== EXERCISE BRIEF ==
Every line in the records below between the one holding "TM & - & 0.20 \\" and the one holding "DFT-r2SCAN & - & 0.23 \\", inclusive, is to be set down exactly; all other lines are to be left out.

== INPUT DATA ==
::::

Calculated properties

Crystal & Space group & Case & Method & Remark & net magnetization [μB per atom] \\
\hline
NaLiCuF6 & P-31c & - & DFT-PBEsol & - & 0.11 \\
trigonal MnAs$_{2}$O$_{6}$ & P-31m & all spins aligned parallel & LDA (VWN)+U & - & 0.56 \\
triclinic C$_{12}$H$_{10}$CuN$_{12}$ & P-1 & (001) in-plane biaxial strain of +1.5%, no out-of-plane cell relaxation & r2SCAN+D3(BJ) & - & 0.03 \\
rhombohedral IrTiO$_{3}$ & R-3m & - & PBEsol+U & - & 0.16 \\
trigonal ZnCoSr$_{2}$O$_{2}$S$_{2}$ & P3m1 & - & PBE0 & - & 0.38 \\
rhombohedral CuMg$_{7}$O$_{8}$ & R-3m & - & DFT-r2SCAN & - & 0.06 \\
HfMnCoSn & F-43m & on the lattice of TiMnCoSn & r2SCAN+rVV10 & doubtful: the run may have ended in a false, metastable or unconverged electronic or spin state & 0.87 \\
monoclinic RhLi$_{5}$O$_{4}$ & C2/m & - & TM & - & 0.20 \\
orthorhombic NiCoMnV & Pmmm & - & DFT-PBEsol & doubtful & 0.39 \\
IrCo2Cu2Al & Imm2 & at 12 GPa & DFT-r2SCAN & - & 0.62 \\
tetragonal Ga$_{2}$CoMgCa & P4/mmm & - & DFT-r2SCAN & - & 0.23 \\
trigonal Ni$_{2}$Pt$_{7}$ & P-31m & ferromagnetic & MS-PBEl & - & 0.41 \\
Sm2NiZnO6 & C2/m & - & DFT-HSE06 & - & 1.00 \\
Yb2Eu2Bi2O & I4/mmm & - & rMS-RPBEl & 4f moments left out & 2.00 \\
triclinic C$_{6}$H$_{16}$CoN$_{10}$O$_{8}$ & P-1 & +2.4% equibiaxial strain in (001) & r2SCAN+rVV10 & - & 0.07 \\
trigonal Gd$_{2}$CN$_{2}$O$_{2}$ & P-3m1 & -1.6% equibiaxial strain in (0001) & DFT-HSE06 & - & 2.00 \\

::::

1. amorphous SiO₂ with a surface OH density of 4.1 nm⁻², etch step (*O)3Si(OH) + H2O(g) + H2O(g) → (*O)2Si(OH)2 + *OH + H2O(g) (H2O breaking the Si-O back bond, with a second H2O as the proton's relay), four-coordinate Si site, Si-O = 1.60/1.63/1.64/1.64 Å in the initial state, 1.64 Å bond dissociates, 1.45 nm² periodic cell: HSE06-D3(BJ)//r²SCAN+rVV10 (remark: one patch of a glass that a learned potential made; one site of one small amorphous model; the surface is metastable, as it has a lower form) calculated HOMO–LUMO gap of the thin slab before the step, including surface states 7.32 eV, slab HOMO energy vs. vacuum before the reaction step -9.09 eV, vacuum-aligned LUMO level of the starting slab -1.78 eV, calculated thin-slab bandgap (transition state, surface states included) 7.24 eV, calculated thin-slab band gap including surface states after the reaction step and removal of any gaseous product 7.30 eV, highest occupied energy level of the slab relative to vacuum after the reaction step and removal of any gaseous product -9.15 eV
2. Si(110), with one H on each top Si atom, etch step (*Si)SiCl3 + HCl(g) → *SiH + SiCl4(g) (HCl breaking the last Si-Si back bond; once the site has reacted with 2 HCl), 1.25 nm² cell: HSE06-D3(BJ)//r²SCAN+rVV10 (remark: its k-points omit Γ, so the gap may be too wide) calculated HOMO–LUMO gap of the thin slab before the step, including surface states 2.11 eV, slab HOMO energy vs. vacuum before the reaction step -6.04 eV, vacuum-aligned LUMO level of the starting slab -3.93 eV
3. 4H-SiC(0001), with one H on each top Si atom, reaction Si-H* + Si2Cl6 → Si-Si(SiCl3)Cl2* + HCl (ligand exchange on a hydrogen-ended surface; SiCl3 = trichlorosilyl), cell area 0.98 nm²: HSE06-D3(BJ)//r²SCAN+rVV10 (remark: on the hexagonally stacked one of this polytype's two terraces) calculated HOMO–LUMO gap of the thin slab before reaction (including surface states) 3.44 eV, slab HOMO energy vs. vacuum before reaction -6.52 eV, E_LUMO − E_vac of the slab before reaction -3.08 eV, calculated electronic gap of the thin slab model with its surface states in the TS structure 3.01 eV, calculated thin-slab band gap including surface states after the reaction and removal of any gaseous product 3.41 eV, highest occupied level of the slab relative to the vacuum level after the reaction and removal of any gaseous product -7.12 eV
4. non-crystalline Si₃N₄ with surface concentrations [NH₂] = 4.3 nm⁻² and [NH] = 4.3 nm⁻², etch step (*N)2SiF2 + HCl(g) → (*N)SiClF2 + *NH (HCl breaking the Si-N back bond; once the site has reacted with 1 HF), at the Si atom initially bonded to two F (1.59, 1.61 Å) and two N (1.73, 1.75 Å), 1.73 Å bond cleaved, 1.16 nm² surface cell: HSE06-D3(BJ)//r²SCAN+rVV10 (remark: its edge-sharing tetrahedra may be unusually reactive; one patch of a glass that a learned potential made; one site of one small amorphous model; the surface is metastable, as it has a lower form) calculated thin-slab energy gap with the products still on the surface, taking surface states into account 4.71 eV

::::

== RESPONSE TO THE EXERCISE ==
monoclinic RhLi$_{5}$O$_{4}$ & C2/m & - & TM & - & 0.20 \\
orthorhombic NiCoMnV & Pmmm & - & DFT-PBEsol & doubtful & 0.39 \\
IrCo2Cu2Al & Imm2 & at 12 GPa & DFT-r2SCAN & - & 0.62 \\
tetragonal Ga$_{2}$CoMgCa & P4/mmm & - & DFT-r2SCAN & - & 0.23 \\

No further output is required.